■ Problem:
Scan the entries that follow and copy out every line containing "neighbour".

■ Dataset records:
=== Begin Enclosure ===
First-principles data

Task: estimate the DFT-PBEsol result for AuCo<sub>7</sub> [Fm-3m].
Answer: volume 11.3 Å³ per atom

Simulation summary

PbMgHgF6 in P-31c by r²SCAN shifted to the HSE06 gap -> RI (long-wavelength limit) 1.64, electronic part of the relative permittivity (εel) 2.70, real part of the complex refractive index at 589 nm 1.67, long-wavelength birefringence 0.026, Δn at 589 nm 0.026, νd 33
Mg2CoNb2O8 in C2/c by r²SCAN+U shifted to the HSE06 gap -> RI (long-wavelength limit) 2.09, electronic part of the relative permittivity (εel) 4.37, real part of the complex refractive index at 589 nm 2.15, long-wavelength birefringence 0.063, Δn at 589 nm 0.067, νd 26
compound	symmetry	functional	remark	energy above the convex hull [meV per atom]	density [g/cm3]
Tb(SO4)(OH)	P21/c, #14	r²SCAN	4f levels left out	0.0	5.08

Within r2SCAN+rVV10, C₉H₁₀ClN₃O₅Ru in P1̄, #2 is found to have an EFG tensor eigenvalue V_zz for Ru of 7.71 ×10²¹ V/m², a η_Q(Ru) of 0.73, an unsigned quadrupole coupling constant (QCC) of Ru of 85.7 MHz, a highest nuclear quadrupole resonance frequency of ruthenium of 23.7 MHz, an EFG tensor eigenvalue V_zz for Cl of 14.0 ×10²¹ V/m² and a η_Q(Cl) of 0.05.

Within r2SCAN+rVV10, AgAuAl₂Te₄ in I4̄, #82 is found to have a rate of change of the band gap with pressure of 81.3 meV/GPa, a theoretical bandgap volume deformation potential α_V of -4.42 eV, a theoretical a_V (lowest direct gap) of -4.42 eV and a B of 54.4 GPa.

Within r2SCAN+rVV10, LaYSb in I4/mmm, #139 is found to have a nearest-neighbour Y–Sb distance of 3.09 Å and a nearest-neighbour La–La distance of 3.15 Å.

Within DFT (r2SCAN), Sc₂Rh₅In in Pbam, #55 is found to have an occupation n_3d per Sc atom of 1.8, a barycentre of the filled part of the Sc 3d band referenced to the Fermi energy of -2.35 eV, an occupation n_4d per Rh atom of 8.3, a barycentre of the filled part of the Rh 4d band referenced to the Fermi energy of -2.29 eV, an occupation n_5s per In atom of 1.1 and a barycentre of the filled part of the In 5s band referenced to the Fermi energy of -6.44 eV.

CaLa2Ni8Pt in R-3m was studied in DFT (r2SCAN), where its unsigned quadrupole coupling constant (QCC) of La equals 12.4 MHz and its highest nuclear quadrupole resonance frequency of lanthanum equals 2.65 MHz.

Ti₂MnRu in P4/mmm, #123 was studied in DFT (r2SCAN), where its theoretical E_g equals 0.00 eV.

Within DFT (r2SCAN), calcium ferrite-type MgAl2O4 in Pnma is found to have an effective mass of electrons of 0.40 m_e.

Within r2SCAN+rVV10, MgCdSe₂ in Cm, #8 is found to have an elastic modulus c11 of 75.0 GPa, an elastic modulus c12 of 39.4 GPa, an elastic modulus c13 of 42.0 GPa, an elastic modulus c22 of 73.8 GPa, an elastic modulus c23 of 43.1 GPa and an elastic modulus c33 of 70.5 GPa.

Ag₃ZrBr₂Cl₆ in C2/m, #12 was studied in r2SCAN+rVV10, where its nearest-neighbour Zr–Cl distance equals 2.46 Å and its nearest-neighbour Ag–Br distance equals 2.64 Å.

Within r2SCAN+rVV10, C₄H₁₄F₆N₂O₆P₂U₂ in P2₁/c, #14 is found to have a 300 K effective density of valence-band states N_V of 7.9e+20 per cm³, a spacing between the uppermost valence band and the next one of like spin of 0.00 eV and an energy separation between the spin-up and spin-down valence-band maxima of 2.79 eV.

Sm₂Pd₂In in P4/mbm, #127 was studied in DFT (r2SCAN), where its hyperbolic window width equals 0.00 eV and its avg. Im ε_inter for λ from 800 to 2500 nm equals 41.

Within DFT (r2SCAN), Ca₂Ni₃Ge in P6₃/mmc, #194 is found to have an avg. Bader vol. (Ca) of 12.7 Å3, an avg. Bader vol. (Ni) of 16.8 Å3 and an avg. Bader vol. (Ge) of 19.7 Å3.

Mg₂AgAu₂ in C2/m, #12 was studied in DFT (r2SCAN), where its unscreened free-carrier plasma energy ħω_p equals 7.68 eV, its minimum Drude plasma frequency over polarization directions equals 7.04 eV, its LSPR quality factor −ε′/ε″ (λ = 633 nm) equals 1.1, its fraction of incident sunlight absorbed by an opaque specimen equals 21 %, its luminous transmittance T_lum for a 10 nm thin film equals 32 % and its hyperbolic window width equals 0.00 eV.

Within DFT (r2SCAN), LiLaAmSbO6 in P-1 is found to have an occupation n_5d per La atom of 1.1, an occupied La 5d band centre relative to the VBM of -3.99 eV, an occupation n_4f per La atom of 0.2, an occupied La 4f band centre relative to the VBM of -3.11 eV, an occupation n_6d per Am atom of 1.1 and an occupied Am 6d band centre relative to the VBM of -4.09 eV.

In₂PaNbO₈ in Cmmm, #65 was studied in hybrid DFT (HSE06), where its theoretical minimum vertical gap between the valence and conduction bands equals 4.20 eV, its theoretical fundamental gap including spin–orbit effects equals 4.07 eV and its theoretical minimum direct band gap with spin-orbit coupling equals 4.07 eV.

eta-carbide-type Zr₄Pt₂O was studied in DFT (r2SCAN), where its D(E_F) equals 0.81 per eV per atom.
=== End Enclosure ===
■ Exercise result:
Within r2SCAN+rVV10, LaYSb in I4/mmm, #139 is found to have a nearest-neighbour Y–Sb distance of 3.09 Å and a nearest-neighbour La–La distance of 3.15 Å.
Ag₃ZrBr₂Cl₆ in C2/m, #12 was studied in r2SCAN+rVV10, where its nearest-neighbour Zr–Cl distance equals 2.46 Å and its nearest-neighbour Ag–Br distance equals 2.64 Å.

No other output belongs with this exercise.